EXERCISE PROMPT:
A faithful, word-for-word transcription of all the data is what is needed.

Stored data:

Simulation summary

At the LDA level, MgCd3S4 (I-42m) shows a calculated bandgap energy of 1.36 eV.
We ran DFT-HSE06 on a complex of Co at an interstitial site and a substitutional Ge impurity in Si (silicon) (charge +1, spin 1, about C2v symmetry, nucleus: Si with 4 Si at 2.36 to 2.39 Å and 1 Co at 2.75 Å, 2.75 Å from the atom with the most spin, mean of 4 alike) (remark: the isotropic part lacks core polarization) and found that its Fermi-contact hyperfine coupling a for silicon-29 is -7.78 MHz and its anisotropic HF interaction constant b for ²⁹Si (defined by A∥ = a + 2b) is -0.71 MHz.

Simulation summary

Mg2Zr2PdAuIn2 (space group P-4m2)
functional: SevenNet-l3i5 (machine-learned potential)
volume per atom: 20 Å³/atom

SnCu5 (space group R32)
functional: mTASK
electronic density of states near the Fermi level (within about 0.2 eV): 0.251 states/eV per atom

First-principles data

- gaseous PdF3⁺, singlet, cation of: palladium trifluoride: ωB97X-D3(BJ) (remark: a ground state's spin is unsure) Pd(center)–F(ligand) distance 1.784 Å, F–Pd–F valence angle 102 °
- gaseous PdF2⁻, doublet, anion of: palladium difluoride: ωB97X-D3(BJ) Pd(center)–F(ligand) distance 2.019 Å, F–Pd–F valence angle 180 °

DFT results

RuCo2NiSi8 (P4/mmm); revPBE; electronic DOS in a window of about ±0.4 eV centered on the Fermi energy 0.402 states/eV per atom
TiNbP2 (Imm2); DFT (PBE); formation energy per atom -1.02 eV per atom
1T-SnSe2 (P-3m1), sheet, 2 layers; PBE+D3(BJ); cleavage energy E_cl 0.37 J m⁻²
GaVC2 (11-20) surface (P63mc), 8.2 Å thick layer; DFT (LDA); electron affinity 4.39 eV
First-principles data

the gas-phase abstraction Co(tmeda)Cl2 + CH3 → Co(tmeda)Cl + CH3Cl (tmeda: tetramethylethylenediamine) was studied in ωB97X-D3(BJ), where its net atomic charge of Co in the first product by Hirshfeld partitioning equals -0.02 e, its length of the newly formed C–Cl bond in the second product equals 1.77 angstrom, its second-product Mayer bond order for the newly created C–Cl bond equals 0.97 and its q(C) (Hirshfeld, second product) equals -0.08 e.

OUTPUT OF THE EXERCISE:
Simulation summary

At the LDA level, MgCd3S4 (I-42m) shows a calculated bandgap energy of 1.36 eV.
We ran DFT-HSE06 on a complex of Co at an interstitial site and a substitutional Ge impurity in Si (silicon) (charge +1, spin 1, about C2v symmetry, nucleus: Si with 4 Si at 2.36 to 2.39 Å and 1 Co at 2.75 Å, 2.75 Å from the atom with the most spin, mean of 4 alike) (remark: the isotropic part lacks core polarization) and found that its Fermi-contact hyperfine coupling a for silicon-29 is -7.78 MHz and its anisotropic HF interaction constant b for ²⁹Si (defined by A∥ = a + 2b) is -0.71 MHz.

Simulation summary

Mg2Zr2PdAuIn2 (space group P-4m2)
functional: SevenNet-l3i5 (machine-learned potential)
volume per atom: 20 Å³/atom

SnCu5 (space group R32)
functional: mTASK
electronic density of states near the Fermi level (within about 0.2 eV): 0.251 states/eV per atom

First-principles data

- gaseous PdF3⁺, singlet, cation of: palladium trifluoride: ωB97X-D3(BJ) (remark: a ground state's spin is unsure) Pd(center)–F(ligand) distance 1.784 Å, F–Pd–F valence angle 102 °
- gaseous PdF2⁻, doublet, anion of: palladium difluoride: ωB97X-D3(BJ) Pd(center)–F(ligand) distance 2.019 Å, F–Pd–F valence angle 180 °

DFT results

RuCo2NiSi8 (P4/mmm); revPBE; electronic DOS in a window of about ±0.4 eV centered on the Fermi energy 0.402 states/eV per atom
TiNbP2 (Imm2); DFT (PBE); formation energy per atom -1.02 eV per atom
1T-SnSe2 (P-3m1), sheet, 2 layers; PBE+D3(BJ); cleavage energy E_cl 0.37 J m⁻²
GaVC2 (11-20) surface (P63mc), 8.2 Å thick layer; DFT (LDA); electron affinity 4.39 eV
First-principles data

the gas-phase abstraction Co(tmeda)Cl2 + CH3 → Co(tmeda)Cl + CH3Cl (tmeda: tetramethylethylenediamine) was studied in ωB97X-D3(BJ), where its net atomic charge of Co in the first product by Hirshfeld partitioning equals -0.02 e, its length of the newly formed C–Cl bond in the second product equals 1.77 angstrom, its second-product Mayer bond order for the newly created C–Cl bond equals 0.97 and its q(C) (Hirshfeld, second product) equals -0.08 e.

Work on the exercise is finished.